▸ What this task involves
Write out the following listing's lines from the one with "scalar-relativistic LDA gives an" to the one with "scalar-relativistic ωB97M-V predicts", exactly, with both included and no others.

(The data)

First-principles data

scalar-relativistic LDA predicts that the isolated neutral C–Ta diatomic system (lowest electronic state found, relative to the separate atoms) (remark: not checked against measurements; lacks spin-orbit coupling, which matters here) has an energy relative to the separated atoms at R = 0.8 Å of 117.7 eV, an energy relative to the separated atoms at R = 0.9 Å of 66.86 eV, an energy relative to the separated atoms at R = 1 Å of 36.93 eV, an energy relative to the separated atoms at R = 1.1 Å of 18.67 eV, an energy relative to the separated atoms at R = 1.2 Å of 7.547 eV and an energy relative to the separated atoms at R = 1.3 Å of 0.740 eV.

scalar-relativistic MP2 gives an isolated pair of neutral B and La atoms (lowest electronic state found, relative to the separate atoms) (remark: not checked against measurements) an energy relative to the separated atoms at R = 1.8 Å of -1.508 eV and an energy relative to the separated atoms at R = 2 Å of -2.428 eV.

scalar-relativistic CCSD(T) predicts that an isolated pair of neutral Zn and Cd atoms (lowest electronic state found, relative to the separate atoms) (remark: not checked against measurements) has an energy relative to the separated atoms at R = 1.5 Å of 19.05 eV, an energy relative to the separated atoms at R = 1.6 Å of 12.74 eV, an energy relative to the separated atoms at R = 1.8 Å of 5.865 eV, an energy relative to the separated atoms at R = 2 Å of 2.784 eV, an energy relative to the separated atoms at R = 2.2 Å of 1.350 eV and an energy relative to the separated atoms at R = 2.4 Å of 0.662 eV.

scalar-relativistic LDA gives the isolated neutral S–V diatomic system (lowest electronic state found, relative to the separate atoms) (remark: not checked against measurements) an energy relative to the separated atoms at R = 0.5 Å of 784.1 eV, an energy relative to the separated atoms at R = 0.6 Å of 465.1 eV, an energy relative to the separated atoms at R = 0.7 Å of 290.3 eV, an energy relative to the separated atoms at R = 0.8 Å of 175.8 eV, an energy relative to the separated atoms at R = 0.9 Å of 104.1 eV and an energy relative to the separated atoms at R = 1 Å of 62.41 eV.

scalar-relativistic Hartree-Fock predicts that the isolated neutral Ag–I diatomic system (lowest electronic state found, relative to the separate atoms) (remark: not checked against measurements) has an energy relative to the separated atoms at R = 0.8 Å of 709.5 eV, an energy relative to the separated atoms at R = 0.9 Å of 455.1 eV, an energy relative to the separated atoms at R = 1 Å of 290.9 eV, an energy relative to the separated atoms at R = 1.1 Å of 184.4 eV, an energy relative to the separated atoms at R = 1.2 Å of 117.6 eV and an energy relative to the separated atoms at R = 1.3 Å of 75.67 eV.

scalar-relativistic MP2 predicts that the isolated neutral Br–I diatomic system (lowest electronic state found, relative to the separate atoms) (remark: not checked against measurements) has an energy relative to the separated atoms at R = 0.35 Å of 7427.5 eV, an energy relative to the separated atoms at R = 0.8 Å of 565.0 eV, an energy relative to the separated atoms at R = 0.9 Å of 351.7 eV, an energy relative to the separated atoms at R = 1 Å of 227.5 eV, an energy relative to the separated atoms at R = 1.1 Å of 151.7 eV and an energy relative to the separated atoms at R = 1.2 Å of 102.5 eV.

scalar-relativistic Hartree-Fock gives the isolated neutral Ar–Tl diatomic system (lowest electronic state found, relative to the separate atoms) (remark: not checked against measurements; lacks spin-orbit coupling, which matters here) an energy relative to the separated atoms at R = 1 Å of 175.9 eV, an energy relative to the separated atoms at R = 1.1 Å of 118.9 eV, an energy relative to the separated atoms at R = 1.2 Å of 81.96 eV, an energy relative to the separated atoms at R = 1.3 Å of 57.16 eV, an energy relative to the separated atoms at R = 1.4 Å of 40.17 eV and an energy relative to the separated atoms at R = 1.5 Å of 28.39 eV.

scalar-relativistic LDA predicts that the isolated neutral Al–Se diatomic system (lowest electronic state found, relative to the separate atoms) (remark: not checked against measurements; the basis may hold a barely bound electron too tightly) has an energy relative to the separated atoms at R = 0.6 Å of 515.1 eV.

scalar-relativistic LDA predicts that the isolated neutral Y–Te diatomic system (lowest electronic state found, relative to the separate atoms) (remark: not checked against measurements) has an energy relative to the separated atoms at R = 0.8 Å of 601.0 eV, an energy relative to the separated atoms at R = 0.9 Å of 377.1 eV, an energy relative to the separated atoms at R = 1 Å of 247.2 eV, an energy relative to the separated atoms at R = 1.1 Å of 166.8 eV, an energy relative to the separated atoms at R = 1.2 Å of 113.5 eV and an energy relative to the separated atoms at R = 1.3 Å of 77.23 eV.

scalar-relativistic LDA gives an isolated pair of neutral P and Os atoms (lowest electronic state found, relative to the separate atoms) (remark: not checked against measurements; lacks spin-orbit coupling, which matters here) an energy relative to the separated atoms at R = 0.9 Å of 190.7 eV, an energy relative to the separated atoms at R = 1 Å of 116.5 eV, an energy relative to the separated atoms at R = 1.1 Å of 70.50 eV, an energy relative to the separated atoms at R = 1.2 Å of 42.18 eV, an energy relative to the separated atoms at R = 1.3 Å of 24.32 eV and an energy relative to the separated atoms at R = 1.4 Å of 12.36 eV.

scalar-relativistic r2SCAN predicts that the isolated neutral Rb–W diatomic system (lowest electronic state found, relative to the separate atoms) (remark: not checked against measurements) has an energy relative to the separated atoms at R = 0.8 Å of 573.7 eV, an energy relative to the separated atoms at R = 0.9 Å of 357.4 eV and an energy relative to the separated atoms at R = 1 Å of 226.8 eV.

scalar-relativistic ωB97M-V predicts that the isolated neutral Ne–I diatomic system (lowest electronic state found, relative to the separate atoms) (remark: not checked against measurements) has an energy relative to the separated atoms at R = 1.1 Å of 58.06 eV, an energy relative to the separated atoms at R = 1.2 Å of 37.70 eV, an energy relative to the separated atoms at R = 1.3 Å of 25.14 eV, an energy relative to the separated atoms at R = 1.4 Å of 17.20 eV, an energy relative to the separated atoms at R = 1.5 Å of 12.02 eV and an energy relative to the separated atoms at R = 1.6 Å of 8.508 eV.

scalar-relativistic LDA predicts that an isolated pair of neutral N and Sb atoms (lowest electronic state found, relative to the separate atoms) (remark: not checked against measurements) has an energy relative to the separated atoms at R = 1 Å of 60.22 eV, an energy relative to the separated atoms at R = 1.1 Å of 35.51 eV, an energy relative to the separated atoms at R = 1.2 Å of 19.14 eV, an energy relative to the separated atoms at R = 1.3 Å of 8.616 eV, an energy relative to the separated atoms at R = 1.4 Å of 2.093 eV and an energy relative to the separated atoms at R = 1.5 Å of -1.767 eV.

scalar-relativistic MP2 gives the isolated neutral F–Rh diatomic system (lowest electronic state found, relative to the separate atoms) (remark: not checked against measurements) an energy relative to the separated atoms at R = 0.7 Å of 238.8 eV, an energy relative to the separated atoms at R = 0.8 Å of 138.8 eV, an energy relative to the separated atoms at R = 0.9 Å of 82.72 eV, an energy relative to the separated atoms at R = 1 Å of 49.24 eV, an energy relative to the separated atoms at R = 1.1 Å of 28.20 eV and an energy relative to the separated atoms at R = 1.2 Å of 14.95 eV.

scalar-relativistic CCSD(T) gives the isolated neutral K–Pd diatomic system (lowest electronic state found, relative to the separate atoms) (remark: not checked against measurements) an energy relative to the separated atoms at R = 1.3 Å of 30.60 eV, an energy relative to the separated atoms at R = 1.4 Å of 19.28 eV, an energy relative to the separated atoms at R = 1.5 Å of 11.89 eV, an energy relative to the separated atoms at R = 1.6 Å of 7.121 eV, an energy relative to the separated atoms at R = 1.8 Å of 2.168 eV and an energy relative to the separated atoms at R = 2 Å of 0.218 eV.

scalar-relativistic MP2 predicts that the isolated neutral Ni–Pt diatomic system (lowest electronic state found, relative to the separate atoms) (remark: not checked against measurements; lacks spin-orbit coupling, which matters here; less sure, as one determinant describes the pair poorly; far from CCSD(T), as second order isn't enough) has an energy relative to the separated atoms at R = 1.5 Å of 10.50 eV.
Q: What does DFT-r2SCAN give for corundum-type Mg₄Ta₂O₉ in P3̄c1, trigonal (using r2SCAN+D4 cell and atomic positions) (remark: of the electrons alone, at long wavelengths)?
A: The refractive index is 1.90 and the birefringence is 0.0198.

Computed values

Crystal	Space group	Functional	Enthalpy of formation [eV atom⁻¹]
ordered Sn$_{0.5}$Ge$_{0.5}$Te	Cm	rev-vdW-DF2	-0.20
lithium orthotantalate	P2/c	DFT (r2SCAN)	-2.71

(End The data)

▸ Written answer
scalar-relativistic LDA gives an isolated pair of neutral P and Os atoms (lowest electronic state found, relative to the separate atoms) (remark: not checked against measurements; lacks spin-orbit coupling, which matters here) an energy relative to the separated atoms at R = 0.9 Å of 190.7 eV, an energy relative to the separated atoms at R = 1 Å of 116.5 eV, an energy relative to the separated atoms at R = 1.1 Å of 70.50 eV, an energy relative to the separated atoms at R = 1.2 Å of 42.18 eV, an energy relative to the separated atoms at R = 1.3 Å of 24.32 eV and an energy relative to the separated atoms at R = 1.4 Å of 12.36 eV.

scalar-relativistic r2SCAN predicts that the isolated neutral Rb–W diatomic system (lowest electronic state found, relative to the separate atoms) (remark: not checked against measurements) has an energy relative to the separated atoms at R = 0.8 Å of 573.7 eV, an energy relative to the separated atoms at R = 0.9 Å of 357.4 eV and an energy relative to the separated atoms at R = 1 Å of 226.8 eV.

scalar-relativistic ωB97M-V predicts that the isolated neutral Ne–I diatomic system (lowest electronic state found, relative to the separate atoms) (remark: not checked against measurements) has an energy relative to the separated atoms at R = 1.1 Å of 58.06 eV, an energy relative to the separated atoms at R = 1.2 Å of 37.70 eV, an energy relative to the separated atoms at R = 1.3 Å of 25.14 eV, an energy relative to the separated atoms at R = 1.4 Å of 17.20 eV, an energy relative to the separated atoms at R = 1.5 Å of 12.02 eV and an energy relative to the separated atoms at R = 1.6 Å of 8.508 eV.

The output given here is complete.